• Task goal:
Only the lines holding "learned" are wanted; find them in the listing and return each one.

• Data:
At the ML-r2SCAN level, Ca2Tl3O6F (space group P-1) shows an electron effective mass m* of 0.30 m0. According to ML-r2SCAN, Zr$_3$ScMn$_{18}$Ga$_{21}$Rh$_4$ (space group P$\bar{6}$m2) has a shear elastic modulus of 67 GPa. According to ML-r2SCAN+rVV10 with HSE06 band edges, a P$_\text{S}$ center in NbS$_4$ (niobium sulfide) (space group C2/c) (remark: further charges may be stable) has an acceptor level (0/-) above E$_v$ of 0.71 eV. At the ML-r2SCAN level, the (301) surface of CdMg2F6 (space group Pnma) shows a specific surface energy of 0.78 J/m2.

At the ML-r²SCAN+rVV10 level, glassy Te₂₇Ga₃.₅Zn₃.₅Sn₁.₁O₆₄.₉ (remark: a learned potential made the glass) shows a Young's modulus of elasticity of 48.4 GPa.
According to ML-r²SCAN+rVV10, amorphous Sr59P9In5S27 (remark: a learned potential made the glass) has a Young's modulus of elasticity of 32.5 GPa.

• Solution to this exercise:
At the ML-r²SCAN+rVV10 level, glassy Te₂₇Ga₃.₅Zn₃.₅Sn₁.₁O₆₄.₉ (remark: a learned potential made the glass) shows a Young's modulus of elasticity of 48.4 GPa.
According to ML-r²SCAN+rVV10, amorphous Sr59P9In5S27 (remark: a learned potential made the glass) has a Young's modulus of elasticity of 32.5 GPa.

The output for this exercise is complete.